Prompt: Go to the line below containing "4H-SiC, F substituting" and print exactly from there through the line containing "adsorbed layer of", both included. Print nothing else.

(Saved data entries)
Simulation summary

tetragonal (P42/nmc) HfO2 with In on 6.25% of the cation sites and Ta on 6.25% of the cation sites, stress-free, one quasi-random Hf28In2Ta2O64 cell / HSE06 on r2SCAN+rVV10 geometries (remark: not checked against measurements) / calculated bandgap energy (counting any defect levels) 5.43 eV
F on O's site in amorphous InGaZnO4 of low density (5.24 g/cm³), at an O site originally bonded to Zn at 2.02 Å, Zn at 2.04 Å, In at 2.22 Å, In at 2.23 Å / DD-PBE0 (remark: a learned potential made the glass; not checked against measurements; one site in one model) / (+1/−1) level's depth below the conduction band minimum -0.03 eV
bare anatase TiO2(101), etch step NF3(g) → F (on 1 Ti) + F (on 2 Ti) + NF (on 1 O), which frees NOF (NF3 breaking its N-F bond), 1.16 nm² cell / rev-vdW-DF2//r2SCAN+rVV10 (remark: not checked against measurements) / activation energy E_a, referenced to the adsorbed state 0.53 eV / transition state energy with respect to the separated reactants 0.24 eV / activation energy of the reverse reaction 3.92 eV / overall energy barrier (largest energy rise from any state to any later state) 0.53 eV
aqueous conversion of [Co(CN)(H2O)5]⁺ (octahedral, quartet, ligand bound by 1 C) to [Co(CN)(H2O)4]⁺ (trigonal bipyramidal, quartet, ligand bound by 1 C), balanced by liquid water; ligand, in any protonation state: cyanide / r2SCAN-D4/SMD//B3LYP-D4 with no outer waters (remark: not checked against measurements) / Gibbs energy change under standard-state conditions at 25 °C 15.4 kJ/mol
monoclinic HfO2 (P21/c), Al on Hf's site next to a vacancy of O, charge 0, spin 1/2, on the O site with 3 Hf at a mean 2.08 Å, about C1 symmetry, nucleus: O with 1 Al at 1.84 Å and 2 Hf at 2.04 to 2.14 Å, 4.02 Å from the atom with the most spin / HSE06 hybrid DFT / ¹⁷O isotropic hyperfine coupling constant -11.3 MHz / A_dip(¹⁷O) (A∥ = A_iso + 2A_dip) -1.45 MHz / quadrupolar coupling constant χ of oxygen-17 -1.48 MHz / electric field gradient asymmetry parameter 0.36 / integrated spin magnetization in the atom's Voronoi volume 0.026 electrons / s-projected spin magnetization within the atom's PAW sphere 0.001 electrons
clean Si(111)-2×2 with adatoms, reaction SiH3CH3(g) → SiH3* + CH3* (dissociative adsorption; SiH3 goes to the Si rest atom and CH3 to the Si adatom) at an adatom and the nearest rest atom (bare Si and bare Si), lateral cell size 1.54 nm² / r2SCAN+rVV10 / length of the new Si-Si bond in the product 2.35 Å / final-state C–Si bond length (new bond) 1.87 angstrom
alpha-quartz SiO2, F substituting for O complexed with a Si vacancy, charge +1, atom: Si with 1 F at 1.58 Å and 3 O at 1.61 to 1.62 Å, 1.6 Å from the defect / r2SCAN ΔSCF (remark: such values missed their lab check; the frozen core may make Si's shifts 10 to 20% too large) / final-state contribution to the Si 2p core-level shift relative to the perfect crystal 0.16 eV
wurtzite GaN (P63mc), H migration by the interstitial mechanism, path: the lowest for long-range travel within one plane, charge +1 / DFT (PBEsol) (remark: not checked against measurements) / E_m 0.80 eV
monoclinic ZrO2, V_{O}-mediated Cl_{O} diffusion, path: the lowest for long-range travel within one plane, charge +1 / HSE06 hybrid DFT (remark: a rival form or path lies close; not checked against measurements) / migration volume (positive if pressure raises the barrier) 1.9 Å^3 / strain derivative of the migration barrier for biaxial strain in the (001) plane (tensile positive) -12 meV/% / strain derivative of the migration barrier for uniaxial stress along [100] (tensile strain positive) -21 meV/%
non-crystalline In-Zn oxide of metal composition In:Zn = 1:5, Zn atom (neighbours O at 1.95, 1.97 and 2.15 Å; H at 1.61 Å; nearest metal Zn at 2.68 Å; 1.61 Å from the defect) at interstitial H (charge -1; as H on metal; nearest metals Zn at 1.6 Å, Zn at 1.7 Å, Zn at 2.7 Å, Zn at 2.8 Å and In at 2.8 Å) / LAK ΔSCF on r2SCAN geometries (remark: not checked against measurements; a learned potential made the glass; usually not the lowest form at this charge; without the cell's charged background, about 0.2 eV higher per unit of positive charge) / XPS chemical shift ΔE_b of the Zn 2p level relative to its mean in the defect-free film 0.11 eV
the gas-phase ion-pair formation e⁻ + 2-C5F8 → CF3CCCF2CF2⁺ + F⁻ + e⁻, parent molecule: octafluoro-2-pentyne / B2GP-PLYP-D3(BJ)//ωB97X-D3(BJ) (remark: not checked against measurements) / 0 K thermochemical limit for the reaction 10.82 eV
SiBr3N(CH3)2* → SiBr2N(CH3)2* + Br* on the Si-terminated (10-11) surface of hexagonal MoSi2 / rev-vdW-DF2 (remark: this method missed its lab check; the saddle is mainly another motion than the bond's breaking) / E_TS − E_IS, with the adsorbed reactant as initial state 0.62 eV / E_TS relative to the gas-phase reactant -0.11 eV
gaseous PtO(OH), name: hydroxooxoplatinum / ωB97M-V//ωB97X-D3(BJ) / electronic spin-state splitting E_quartet − E_doublet 0.32 eV
gaseous ZrCpH, name: (cyclopentadienyl)hydridozirconium / binary-encounter-Bethe (BEB) theory on Hartree-Fock orbitals with an ωB97M-V threshold (remark: not checked against measurements; Hartree-Fock's electronic state may differ from DFT's) / total electron ionization (EI) cross-section maximum 16.7 Å² / electron energy at the ionization cross section maximum 66 eV
4H-SiC, F substituting for C complexed with a C vacancy, 4H polytype, charge +2, spin 1/2, on the quasi-cubic site of C and the quasi-cubic site of C, about C1 symmetry, nucleus: C with 4 Si at 1.86 to 1.90 Å, 4.85 Å from the atom with the most spin / DD-PBE0 on HSE06 geometries / isotropic HFCC for ¹³C 24.6 MHz / dipolar ¹³C hyperfine coupling constant T (A∥ = a_iso + 2T) 4.79 MHz / integrated spin magnetization in the atom's Voronoi volume 0.050 electrons
SiF4 adsorbed on Ru/Si-terminated CsCl-type RuSi(110) / rev-vdW-DF2 / r(F–Si) within the adsorbate 1.57 angstrom
adsorbed layer of I atoms on Al/Rh-terminated RhAl(110), lateral cell area: 1.01 nm² / rev-vdW-DF2 / work function of the adsorbate-covered surface at 6.9 per nm² 5.21 eV / mean atoms-in-molecules (Bader) net charge per adsorbate at 6.9 per square nanometre -0.39 e / work function of the adsorbate-covered surface at 7.9 per nm² 4.93 eV / mean atoms-in-molecules (Bader) net charge per adsorbate at 7.9 per square nanometre -0.40 e
fcc Ir Σ3 (112)[1-10] symmetric tilt grain boundary / DFT (PBEsol) (remark: not checked against measurements) / separation work 5.26 J/m²
MoCl5 adsorbed on Mo(110) precovered with 14.3 Zn per nm², 1.12 nm² cell / RPBE//rev-vdW-DF2 (remark: the same calculation in rev-vdW-DF2 missed its lab check on clean surfaces) / adsorbate binding energy (negative = attractive) -1.27 eV
zinc blende SiGe, Ge vacancy complexed with a Si vacancy, an ordered alloy, charge -3, spin 1/2, about C1 symmetry, nucleus: Si with 3 Ge at 2.41 to 2.51 Å, 4.28 Å from the atom with the most spin / PBEsol on HSE06 geometries (remark: sensitive to the k-mesh) / integrated spin magnetization in the atom's Voronoi volume 0.048 electrons
clean (110) facet of W, reaction MoCl5 → MoCl4* + Cl* at a full inhibitor layer of aniline (bound by aniline → C6H6N* + ½ H2; 2.0 per nm²), less one molecule per cell,, slab cell with a surface area of 1.48 nm² / r2SCAN+rVV10 / Bader charge on the reacting Mo atom in the transition state 1.09 e / Bader charge on the reacting Cl atom in the transition state -0.62 e
a free-standing (010) film of 8 cation layers cut from monoclinic (P21/c) Hf0.5Zr0.5O2, Hf and Zr in alternate planes, bare / one-shot HSE06 on r2SCAN+rVV10 orbitals and geometries (remark: not checked against measurements; the k-mesh can miss a band edge) / electron affinity (EA) from the bulk conduction band minimum, higher-vacuum-level face 3.45 eV / electron affinity (EA) based on the bulk conduction band edge, on the side where the vacuum level is lower 3.42 eV
c-BN, interstitial Ru atom, each chemical potential set to the energy per atom of the pure element / rev-vdW-DF2 with HSE06 band edges (remark: a lower state may be missing; an unsure finite-size correction; not checked against measurements) / formation energy ΔE_f with the Fermi level at the center of the bandgap 17.58 eV / most stable charge state with the Fermi level at midgap 2 e
Si3≡Si• dangling bond near the HfO2/Si(001) interface, d = 0.7 Å into Si, interface 2: lower Si(001)/HfO2 / HISS (remark: one site in one model; the same calculation in HSE06 failed its lab check) / effective electron correlation energy, U_eff, of the defect in charge state 0 0.27 eV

Crystal; Symmetry; System; Theory; Remark; Result
Sc-Au-Ag compound ScAuAg; I4mm, No. 107; -; PET-OMat-S (machine-learned potential); without LO-TO splitting; highest optical phonon frequency at Γ 211 cm⁻¹
ordered Ge0.75Si0.25; Pmc21, No. 26; (010) surface, film thickness: 20.6 Å, termination: H; rMS-RPBEl; -; electron affinity 3.5 eV
Mg5In6Ga; Immm; (001) surface, 13.5 Å film; r2SCAN; doubtful; DOS within ~0.2 eV of EF 0.408 states/eV per atom
titanium copper antimonide (Ti10CuSb5); C2, No. 5; neutral V_Ti defect (6-fold site), 32-site supercell; r2SCAN; -; "mean outward NN displacement Δr around the defect -0.117 Å; greatest distance moved by any host atom 0.182 Å"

Calculated properties

Compound  Case  Method  Result
AlMe2Cl on the clean, unpassivated GaP(110) surface  molecular adsorption, coverage 0.80 nm⁻²  r2SCAN+rVV10  shortest bond from adsorbate Al to surface P 2.45 Å; shortest bond from adsorbate Cl to surface Ga 2.42 Å; largest change in Al-Cl bond length on adsorption 0.177 Å; largest change in Al-C bond length on adsorption 0.036 Å
AlMe2(OiPr) adsorbed on bare InP(110)  coverage 0.68 per nm², intact  r2SCAN+rVV10  shortest bond from adsorbate Al to surface P 2.48 Å; shortest bond from adsorbate O to surface In 2.27 Å; largest change in Al-O bond length on adsorption 0.142 Å; largest change in C-O bond length on adsorption 0.050 Å; largest change in Al-C bond length on adsorption 0.041 Å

Solution below:
4H-SiC, F substituting for C complexed with a C vacancy, 4H polytype, charge +2, spin 1/2, on the quasi-cubic site of C and the quasi-cubic site of C, about C1 symmetry, nucleus: C with 4 Si at 1.86 to 1.90 Å, 4.85 Å from the atom with the most spin / DD-PBE0 on HSE06 geometries / isotropic HFCC for ¹³C 24.6 MHz / dipolar ¹³C hyperfine coupling constant T (A∥ = a_iso + 2T) 4.79 MHz / integrated spin magnetization in the atom's Voronoi volume 0.050 electrons
SiF4 adsorbed on Ru/Si-terminated CsCl-type RuSi(110) / rev-vdW-DF2 / r(F–Si) within the adsorbate 1.57 angstrom
adsorbed layer of I atoms on Al/Rh-terminated RhAl(110), lateral cell area: 1.01 nm² / rev-vdW-DF2 / work function of the adsorbate-covered surface at 6.9 per nm² 5.21 eV / mean atoms-in-molecules (Bader) net charge per adsorbate at 6.9 per square nanometre -0.39 e / work function of the adsorbate-covered surface at 7.9 per nm² 4.93 eV / mean atoms-in-molecules (Bader) net charge per adsorbate at 7.9 per square nanometre -0.40 e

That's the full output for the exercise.